> _What is needed_
As the answer, give every line of the records that includes the word "AlSb".

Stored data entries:
§
# Neural-network predictions (not simulated directly)

ML-r2SCAN run on Cs4Rb4NaYZr3As8 (space group Pm, monoclinic) finished: static permittivity = 13
ML-r2SCAN run on Hg10As2Te7 (space group P21/c, monoclinic), neutral Te vacancy, at the Te-rich extreme finished: defect formation energy = 1.1 eV
ML-r2SCAN run on Ca6Sn2Sb (space group P-62m) finished: energy of formation = -0.8 eV/atom
ML-r2SCAN run on La2GaRuO6(100) (space group P21/c, monoclinic) finished: ionization energy = 4.0 eV
ML-r2SCAN run on RuIr4In5 (space group P4/mmm) finished: energy of formation = -0.1 eV/atom
ML-r2SCAN+rVV10 run on Pt(001)–Ca-terminated CaZrO3(010) interface (remark: this method failed a lab check) finished: work of separation = 1.5 J/m²
ML-r2SCAN with HSE06 band edges run on Cu2BaSnSe4 (space group I-4, tetragonal), Cu antisite on the Ba site, in the growth limit that most favours this defect (remark: further charges may be stable) finished: formation energy with Fermi level in mid gap = 1.0 eV
ML-r2SCAN run on ZnSc3ZrN5 (space group Cm, monoclinic), neutral N vacancy, at the N-rich extreme finished: defect formation energy = 2.3 eV
ML-r2SCAN run on Sc2SnN(10-12) (space group P3m1, trigonal) finished: surface energy = 1.3 J/m2
ML-r2SCAN run on Be2SiO4 (space group Pnma) finished: mean lattice thermal conductivity with one isotope of each element at 300 K by the Boltzmann equation in r2SCAN = 65 W/(m K)
ML-r2SCAN with hybrid band edges run on a-AlPO3 on an InAs substrate (remark: a learned potential made the glass; this method failed a lab check) finished: electron barrier = 5.0 eV
ML-r2SCAN, quasi-harmonic to first order run on Y2ScN3 (space group I4/mmm, tetragonal) finished: mean linear thermal expansion at 300 K by r2SCAN = 10 10⁻⁶/K
ML-r2SCAN run on Ta3RuAl2C(111) (space group Fd-3m, cubic) finished: surface energy = 2.7 J/m2
ML-r2SCAN run on Ga (space group P4132, cubic), manganese dissolved at low concentration finished: heat of solution from its element = 0.0 eV
ML-r2SCAN run on Sc4RuCu2Al (space group R-3m), (01-12) surface finished: work function = 3.3 eV
ML-r2SCAN run on TiSe(10-11) (space group P-6m2, hexagonal) finished: adsorption energy of CO by r2SCAN = -2.6 eV
ML-DD-RSH-CAM run on Mg2InSbP4 (space group Pmn21, orthorhombic), In antisite on the Mg site (remark: further charges may be stable) finished: transition level above valence band (+1/0) = 2.3 eV
ML-r2SCAN+rVV10 run on NiTe2/GaS monolayer finished: unrelaxed work of separation = 0.2 J/m²
ML-HSE06 run on CaO2 (space group C2/c), As on O's site (remark: further charges may be stable) finished: transition level above valence band (0/-1) = 2.9 eV
ML-r2SCAN+rVV10 with HSE06 band edges run on I4/mmm XeF2(101)/F-43m AlSb(100) stack finished: valence offset (film less substrate) = -2.0 eV
ML-HSE06 with spin–orbit coupling run on CdS0.875Se0.125/AlSb on InP(001) (remark: this method failed a lab check) finished: hole barrier from the first layer into the second = -1.8 eV
an ML model of a dielectric-dependent hybrid with spin–orbit coupling run on PbTi0.25Hf0.75O3/KNbO3 heterojunction, coherently strained to (001)-oriented Sr0.5Ca0.5Zr0.75Ti0.25O3 (remark: this method failed a lab check) finished: hole barrier from the first layer into the second = 0.8 eV
ML-r2SCAN+rVV10 run on amorphous Pt62B30Al8 oxide (remark: a learned potential made the glass) finished: Young's modulus = 69 GPa
ML-r2SCAN+rVV10 with HSE06 band edges run on P63/mmc Ir(10-11) contact on I4/mmm Ca4Bi2O(001) (remark: this method failed a lab check) finished: electron barrier = 0.5 eV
§
> _Output below_
ML-r2SCAN+rVV10 with HSE06 band edges run on I4/mmm XeF2(101)/F-43m AlSb(100) stack finished: valence offset (film less substrate) = -2.0 eV
ML-HSE06 with spin–orbit coupling run on CdS0.875Se0.125/AlSb on InP(001) (remark: this method failed a lab check) finished: hole barrier from the first layer into the second = -1.8 eV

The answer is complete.